## Problem statement:
Only the lines below starting at the one containing "Fe 5.769 9.656 6.841" and ending at the one containing "Co 1.212 6.07 9.983" belong in the answer, each copied exactly.
[Start of Attachment]
Relaxed structures: amorphous Fe54Co18Ta18B10

A learned potential made each cell by melting and quenching, and DFT then relaxed it at 0 K.

A cell of the glass, with its volume free (10 B, 18 Co, 54 Fe and 18 Ta atoms), relaxed in r2SCAN:
100
Lattice="10.6687 0 0 0 10.6687 0 0 0 10.6687" pbc="T T T"
Ta 3.434 4.731 0.023
Fe 9.59 9.198 0.049
B 8.787 4.36 0.203
Fe 7.211 9.848 0.282
Fe 2.963 1.964 0.635
Ta 1.746 8.251 0.644
Fe 9.98 6.686 0.768
Fe 7.056 3.159 0.892
Ta 5.358 0.781 0.993
Co 4.174 9.149 1.019
Co 10.658 4.533 1.24
Fe 7.867 5.652 1.433
Ta 8.682 0.708 1.619
Fe 0.595 2.072 1.649
Fe 4.802 3.307 1.74
Fe 5.512 5.545 1.729
Co 3.68 6.994 1.852
Fe 2.555 10.588 1.946
Co 2.238 3.767 1.975
Fe 0.254 10.241 1.985
Co 5.882 7.954 2.106
Ta 8.352 8.209 2.36
Co 0.122 8.109 2.491
B 3.678 4.982 2.617
Ta 8.97 3.325 2.691
B 6.776 4.171 2.688
Ta 1.564 6.078 2.723
Co 6.943 10.236 3.015
Fe 6.383 2.036 3.072
Fe 9.662 5.835 3.217
Fe 4.643 10.476 3.253
Ta 3.1 1.976 3.488
Fe 2.873 8.541 3.525
Fe 7.045 6.185 3.609
Fe 10.494 1.241 3.697
Fe 0.627 3.586 3.703
Co 9.493 9.768 3.976
Fe 4.323 6.506 4.053
Ta 5.158 4.063 4.303
Fe 8.084 1.101 4.43
Fe 5.697 8.72 4.374
Fe 1.197 10.072 4.546
Fe 2.65 4.382 4.632
Fe 0.252 7.712 4.721
Fe 7.687 3.986 4.755
B 0.534 5.547 4.777
B 9.786 4.493 4.888
Fe 5.767 1.395 5.385
Fe 9.644 2.542 5.447
Fe 8.958 6.357 5.385
Fe 2.278 6.497 5.548
Co 7.662 9.617 5.462
Ta 3.534 10.515 5.513
Fe 1.375 1.767 5.563
Ta 6.623 6.995 5.995
Fe 4.108 7.942 6.046
Fe 9.991 0.142 6.079
Fe 0.783 4.018 6.268
Fe 4.401 5.476 6.39
Ta 3.62 2.798 6.49
Co 9.443 8.376 6.545
Co 1.677 8.675 6.452
Co 6.258 3.783 6.578
Fe 5.769 9.656 6.841
Fe 8.857 4.296 6.86
Fe 7.878 1.428 6.959
Ta 0.271 6.316 7.219
Fe 1.78 0.314 7.56
B 5.803 2.258 7.671
B 6.362 5.346 7.781
Fe 4.377 0.794 7.87
Fe 3.582 9.259 7.885
Ta 10.536 2.281 7.997
Fe 8.16 6.279 8.046
Fe 2.092 4.43 8.181
Co 10.318 9.913 8.22
Ta 3.047 6.776 8.289
Fe 5.643 7.267 8.286
Ta 7.804 9.085 8.338
Fe 4.677 4.355 8.463
Co 6.498 0.716 8.837
Fe 2.743 2.252 8.939
Ta 7.602 3.392 8.914
Fe 1.394 8.649 8.876
Co 10.032 4.681 9.161
Fe 9.903 7.46 9.184
Fe 8.856 0.64 9.331
Co 5.4 9.393 9.471
B 3.495 8.59 9.824
Fe 3.272 0.002 9.937
Fe 5.141 2.575 9.922
Co 6.311 5.327 9.976
B 8.495 5.818 10.008
Co 1.212 6.07 9.983
Ta 0.76 0.532 10.292
Fe 1.111 3.367 10.255
Fe 4.734 7.05 10.445
B 7.356 1.489 10.461
Fe 7.43 7.532 10.468
Fe 9.446 2.522 10.634

A cell of the glass, with its volume free (10 B, 18 Co, 54 Fe and 18 Ta atoms), relaxed in r2SCAN:
100
Lattice="10.6615 0 0 0 10.6615 0 0 0 10.6615" pbc="T T T"
Fe 9.472 5.319 0.057
Co 9.32 7.645 0.081
Fe 7.673 9.387 0.118
B 7.364 0.958 0.156
Fe 2.447 9.255 0.252
Fe 0.444 0.897 0.366
Co 6.905 4.491 0.403
Ta 5.37 8.287 0.36
Co 2.802 4.952 0.523
Fe 1 7.019 0.839
Fe 5.008 5.888 0.962
Co 10.261 9.334 1.278
B 7.421 2.36 1.37
Fe 7.417 6.639 1.406
B 2.298 0.313 1.515
Fe 4.264 1.33 1.626
Fe 2.179 2.504 1.613
Fe 4.694 3.677 1.638
Co 0.589 4.789 1.782
Fe 6.34 0.241 1.928
Fe 10.101 2.784 1.915
Fe 3.261 7.172 1.918
Ta 8.841 0.549 1.951
Fe 4.027 9.652 2.018
Fe 8.39 4.36 2.123
B 6.272 5.034 2.431
Fe 7.745 8.729 2.536
Ta 1.524 8.884 2.704
Fe 0.579 0.682 2.764
Ta 9.802 6.908 2.773
Fe 2.681 4.677 2.885
B 1.476 6.477 3.033
Fe 5.454 7.099 3.026
B 5.815 9.256 3.093
Fe 2.745 0.416 3.582
Ta 6.741 2.68 3.578
Fe 3.72 2.51 3.709
Fe 0.973 2.907 3.724
Fe 5.16 0.399 4.109
Fe 4.895 4.674 4.1
Ta 7.447 5.906 4.22
Co 9.529 1.511 4.256
Fe 9.22 3.907 4.279
Co 0.539 5.132 4.333
Fe 7.558 10.649 4.33
B 8.361 8.046 4.357
Ta 3.851 8.597 4.37
Ta 10.076 9.536 4.413
Co 3.017 6.152 4.659
Co 1.128 7.507 4.847
Fe 6.401 8.635 5.084
Co 2.452 3.751 5.301
B 8.112 2.219 5.493
Ta 1.044 1.001 5.606
Fe 9.661 6.977 5.627
Co 1.993 9.475 5.607
Fe 5.15 6.623 5.737
Fe 3.565 0.641 5.934
Fe 4.599 2.677 5.901
Fe 10.544 3.034 6.231
Ta 6.649 4.029 6.204
Co 8.367 8.888 6.248
Fe 6.376 1.012 6.328
Fe 9.051 4.866 6.514
Co 4.668 9.405 6.606
Ta 1.001 5.509 6.723
Ta 9.079 0.39 6.846
Fe 3.861 4.918 6.844
Ta 7.302 6.754 7.095
Ta 2.91 7.522 7.134
Fe 0.302 8.614 7.09
Fe 8.491 2.7 7.61
Ta 2.399 2.766 7.737
Fe 2.069 10.443 7.88
Co 5.448 2.964 8.085
Fe 4.449 0.89 8.229
Fe 5.188 7.42 8.241
Ta 6.564 9.535 8.283
Co 9.411 6.24 8.407
Fe 0.211 1.503 8.52
Fe 8.988 8.531 8.536
Fe 10.49 4.111 8.564
Fe 6.989 1.309 8.761
Co 7.669 4.535 8.807
Fe 2.332 5.042 8.86
B 1.953 8.546 8.926
Fe 3.9 9.302 9.004
Fe 0.761 6.937 9.126
Ta 4.967 5.142 9.192
Fe 9.015 0.227 9.557
Fe 0.284 9.515 9.568
Fe 7.216 6.841 9.697
Co 3.205 7.118 9.95
Co 2.575 0.859 9.992
Fe 3.59 2.933 10.091
Ta 8.948 2.678 10.28
B 0.9 5.217 10.346
Fe 5.309 0.131 10.392
Fe 1.013 3.177 10.362
Fe 5.904 2.479 10.551

A cell of the glass, with its volume free (10 B, 18 Co, 54 Fe and 18 Ta atoms), relaxed in r2SCAN:
100
Lattice="10.6777 0 0 0 10.6777 0 0 0 10.6777" pbc="T T T"
Co 10.302 1.442 0.22
Fe 2.061 5.168 0.324
Co 10.341 5.641 0.342
Ta 6.221 6.374 0.395
B 2.663 3.054 0.721
Ta 2.921 9.712 0.761
Fe 4.421 4.285 0.994
Fe 6.216 2.632 1.113
Co 0.674 3.449 1.066
Co 5.217 8.578 1.312
Fe 1.794 7.523 1.541
Co 0.281 9.84 1.565
Fe 3.861 1.561 1.665
Fe 9.095 3.432 1.653
Fe 1.372 1.342 1.818
Fe 10.153 7.637 1.798
Fe 8.442 6.042 2.011
Ta 7.791 8.565 2.036
Fe 9.161 0.639 2.061
Ta 6.351 0.355 2.237
Ta 3.615 6.178 2.427
Fe 6.694 4.486 2.475
Co 2.663 3.727 2.556
Fe 0.629 5.383 2.576
Fe 6.016 6.828 3.127
Fe 3.774 8.593 3.137
Fe 5.383 2.564 3.377
Fe 1.787 10.05 3.422
Fe 0.21 3.102 3.496
Fe 8.075 2.192 3.6
B 9.862 6.651 3.685
Co 9.896 9.016 3.792
Co 2.467 1.919 3.902
Co 8.87 4.628 3.856
Fe 10.587 0.8 4.047
Ta 1.384 7.471 4.006
Fe 8.071 10.406 4.026
Ta 4.241 0.227 4.169
Fe 5.994 8.945 4.168
Fe 4.904 4.82 4.317
B 7.066 5.494 4.309
Co 8.067 7.241 4.371
Co 2.317 4.854 4.54
Co 3.902 6.97 4.964
Fe 6.868 3.621 5.135
Fe 0.052 5.107 5.136
B 2.159 0.412 5.346
Fe 4.25 2.7 5.473
Fe 9.351 2.877 5.624
Fe 2.907 9.066 5.571
Ta 6.585 1.145 5.846
Fe 9.966 7.295 5.827
Fe 9.117 0.537 6.007
Ta 0.444 9.573 5.974
Ta 1.434 2.595 6.068
Ta 6.14 6.498 6.212
Fe 8.452 5.209 6.317
Co 5.089 8.98 6.335
Ta 7.701 9.08 6.272
Fe 1.754 6.948 6.374
Fe 3.587 4.908 6.539
B 1.472 4.94 6.556
Fe 3.965 0.461 6.767
Fe 5.759 4.022 7.179
Fe 3.901 7.051 7.445
Fe 1.685 0.484 7.473
Co 10.55 3.954 7.506
Co 3.565 2.583 7.722
Fe 8.557 7.325 7.696
B 0.328 7.601 7.731
B 2.105 4.043 7.827
Fe 8.017 3.245 7.966
Fe 7.814 0.315 8.231
Ta 10.063 1.346 8.189
Fe 9.891 9.352 8.169
Fe 5.716 1.811 8.29
Ta 2.595 8.929 8.323
Fe 5.668 10.077 8.268
Co 7.277 5.583 8.547
Fe 1.567 5.934 8.54
Fe 6.118 7.783 8.61
Fe 9.778 5.739 8.72
B 5.263 5.853 8.651
B 7.879 8.992 8.723
Co 3.661 4.712 9.07
Fe 3.476 0.469 9.241
Ta 1.658 2.535 9.437
Fe 5.913 3.93 9.63
Fe 9.921 3.548 9.781
Fe 1.012 10.572 9.824
B 4.672 9.195 9.939
Ta 0.606 7.947 10.078
Co 4.16 2.499 10.151
Ta 3.663 7.053 10.164
Ta 7.885 1.717 10.28
Fe 8.492 7.427 10.253
Fe 9.248 9.932 10.417
Fe 6.857 9.346 10.461
Fe 5.315 0.443 10.636
Fe 8.069 4.646 10.557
[End of Attachment]
## Response area:
Fe 5.769 9.656 6.841
Fe 8.857 4.296 6.86
Fe 7.878 1.428 6.959
Ta 0.271 6.316 7.219
Fe 1.78 0.314 7.56
B 5.803 2.258 7.671
B 6.362 5.346 7.781
Fe 4.377 0.794 7.87
Fe 3.582 9.259 7.885
Ta 10.536 2.281 7.997
Fe 8.16 6.279 8.046
Fe 2.092 4.43 8.181
Co 10.318 9.913 8.22
Ta 3.047 6.776 8.289
Fe 5.643 7.267 8.286
Ta 7.804 9.085 8.338
Fe 4.677 4.355 8.463
Co 6.498 0.716 8.837
Fe 2.743 2.252 8.939
Ta 7.602 3.392 8.914
Fe 1.394 8.649 8.876
Co 10.032 4.681 9.161
Fe 9.903 7.46 9.184
Fe 8.856 0.64 9.331
Co 5.4 9.393 9.471
B 3.495 8.59 9.824
Fe 3.272 0.002 9.937
Fe 5.141 2.575 9.922
Co 6.311 5.327 9.976
B 8.495 5.818 10.008
Co 1.212 6.07 9.983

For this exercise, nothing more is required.